## Task
From the first line to the last, output the entries exactly.

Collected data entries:
——
First-principles data

amorphous Si₃N₄ film surface with NH₂ and NH site densities of 4.3 and 4.3 nm⁻², respectively, full inhibitor layer of 1,2-ethanedithiol (bound by ethanedithiol + NH2* → C2H5S2* + NH3), lateral cell area 1.16 nm², 3.4 molecules per square nanometre by r²SCAN+rVV10 (remark: this method missed its lab check on layers' densities and losses; one patch of a glass that a learned potential made; the slab has a lower form; this layer may not form) → mean reaction energy per molecule -0.29 eV, reaction energy of putting back the most weakly held molecule -0.26 eV
a-HfO₂ with an OH site density of 6.7 sites/nm², full inhibitor layer of acetylacetone (enol) (bound by Hacac + OH* → C5H7O2* + H2O), lateral cell area 1.19 nm², 3.3 molecules per square nanometre by optB88-vdW//r²SCAN+rVV10 (remark: r2SCAN+rVV10 missed its lab check on layers' densities and losses; one patch of a glass that a learned potential made) → mean reaction energy per molecule -0.64 eV, reaction energy of putting back the most weakly held molecule -0.42 eV
clean Ru(0001), full inhibitor layer of benzaldehyde (bound by benzaldehyde → C7H5O* + ½ H2), lateral cell area 1.57 nm², 2.5 molecules per square nanometre by optB88-vdW//r²SCAN+rVV10 (remark: r2SCAN+rVV10 missed its lab check on layers' densities and losses) → mean reaction energy per molecule -2.23 eV, reaction energy of putting back the most weakly held molecule -1.25 eV
clean Cu(100), full inhibitor layer of aniline (bound by aniline → C6H6N* + ½ H2), lateral cell area 1.01 nm², 3.9 molecules per square nanometre by RPBE//r²SCAN+rVV10 (remark: r2SCAN+rVV10 missed its lab check on layers' densities and losses) → mean reaction energy per molecule 0.81 eV, reaction energy of putting back the most weakly held molecule 0.67 eV
amorphous SiO2 with 4.1 OH per nm², full inhibitor layer of pyridine (bound by pyridine → pyridine*), 1.45 nm² cell, 2.1 molecules per nm² by rev-vdW-DF2//r²SCAN+rVV10 (remark: r2SCAN+rVV10 missed its lab check on layers' densities and losses; one more molecule would fit; one patch of a glass that a learned potential made; the slab has a lower form; this layer may not form) → mean reaction energy per molecule -0.91 eV, reaction energy of putting back the most weakly held molecule -0.75 eV
clean W(110), full inhibitor layer of 2,2,6,6-tetramethyl-3,5-heptanedione (enol) (bound by Hthd → C11H19O2* + ½ H2), lateral cell area 1.48 nm², 1.3 molecules per square nanometre by r²SCAN+rVV10 (remark: this method missed its lab check on layers' densities and losses; this form may be reached only by further steps) → mean reaction energy per molecule -3.71 eV, reaction energy of putting back the most weakly held molecule -3.73 eV
hydroxylated monoclinic ZrO₂(1̄11) with 4.5 bridging OH nm⁻², full inhibitor layer of ethanol (bound by EtOH + OH* → C2H5O* + H2O), lateral cell area 1.33 nm², 4.5 molecules per square nanometre by rev-vdW-DF2//r²SCAN+rVV10 (remark: r2SCAN+rVV10 missed its lab check on layers' densities and losses) → mean reaction energy per molecule -0.17 eV, reaction energy of putting back the most weakly held molecule -0.12 eV
a-Al₂O₃ with an OH site density of 7.2 sites/nm², full inhibitor layer of octylphosphonic acid (bound by OctPO3H2 → OctPO3H2*), lateral cell area 1.11 nm², 4.5 molecules per square nanometre by r²SCAN+rVV10 (remark: this method missed its lab check on layers' densities and losses; one patch of a glass that a learned potential made; some protons have moved; the slab has a lower form) → mean reaction energy per molecule -2.32 eV, reaction energy of putting back the most weakly held molecule -2.04 eV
——
## Result below
First-principles data

amorphous Si₃N₄ film surface with NH₂ and NH site densities of 4.3 and 4.3 nm⁻², respectively, full inhibitor layer of 1,2-ethanedithiol (bound by ethanedithiol + NH2* → C2H5S2* + NH3), lateral cell area 1.16 nm², 3.4 molecules per square nanometre by r²SCAN+rVV10 (remark: this method missed its lab check on layers' densities and losses; one patch of a glass that a learned potential made; the slab has a lower form; this layer may not form) → mean reaction energy per molecule -0.29 eV, reaction energy of putting back the most weakly held molecule -0.26 eV
a-HfO₂ with an OH site density of 6.7 sites/nm², full inhibitor layer of acetylacetone (enol) (bound by Hacac + OH* → C5H7O2* + H2O), lateral cell area 1.19 nm², 3.3 molecules per square nanometre by optB88-vdW//r²SCAN+rVV10 (remark: r2SCAN+rVV10 missed its lab check on layers' densities and losses; one patch of a glass that a learned potential made) → mean reaction energy per molecule -0.64 eV, reaction energy of putting back the most weakly held molecule -0.42 eV
clean Ru(0001), full inhibitor layer of benzaldehyde (bound by benzaldehyde → C7H5O* + ½ H2), lateral cell area 1.57 nm², 2.5 molecules per square nanometre by optB88-vdW//r²SCAN+rVV10 (remark: r2SCAN+rVV10 missed its lab check on layers' densities and losses) → mean reaction energy per molecule -2.23 eV, reaction energy of putting back the most weakly held molecule -1.25 eV
clean Cu(100), full inhibitor layer of aniline (bound by aniline → C6H6N* + ½ H2), lateral cell area 1.01 nm², 3.9 molecules per square nanometre by RPBE//r²SCAN+rVV10 (remark: r2SCAN+rVV10 missed its lab check on layers' densities and losses) → mean reaction energy per molecule 0.81 eV, reaction energy of putting back the most weakly held molecule 0.67 eV
amorphous SiO2 with 4.1 OH per nm², full inhibitor layer of pyridine (bound by pyridine → pyridine*), 1.45 nm² cell, 2.1 molecules per nm² by rev-vdW-DF2//r²SCAN+rVV10 (remark: r2SCAN+rVV10 missed its lab check on layers' densities and losses; one more molecule would fit; one patch of a glass that a learned potential made; the slab has a lower form; this layer may not form) → mean reaction energy per molecule -0.91 eV, reaction energy of putting back the most weakly held molecule -0.75 eV
clean W(110), full inhibitor layer of 2,2,6,6-tetramethyl-3,5-heptanedione (enol) (bound by Hthd → C11H19O2* + ½ H2), lateral cell area 1.48 nm², 1.3 molecules per square nanometre by r²SCAN+rVV10 (remark: this method missed its lab check on layers' densities and losses; this form may be reached only by further steps) → mean reaction energy per molecule -3.71 eV, reaction energy of putting back the most weakly held molecule -3.73 eV
hydroxylated monoclinic ZrO₂(1̄11) with 4.5 bridging OH nm⁻², full inhibitor layer of ethanol (bound by EtOH + OH* → C2H5O* + H2O), lateral cell area 1.33 nm², 4.5 molecules per square nanometre by rev-vdW-DF2//r²SCAN+rVV10 (remark: r2SCAN+rVV10 missed its lab check on layers' densities and losses) → mean reaction energy per molecule -0.17 eV, reaction energy of putting back the most weakly held molecule -0.12 eV
a-Al₂O₃ with an OH site density of 7.2 sites/nm², full inhibitor layer of octylphosphonic acid (bound by OctPO3H2 → OctPO3H2*), lateral cell area 1.11 nm², 4.5 molecules per square nanometre by r²SCAN+rVV10 (remark: this method missed its lab check on layers' densities and losses; one patch of a glass that a learned potential made; some protons have moved; the slab has a lower form) → mean reaction energy per molecule -2.32 eV, reaction energy of putting back the most weakly held molecule -2.04 eV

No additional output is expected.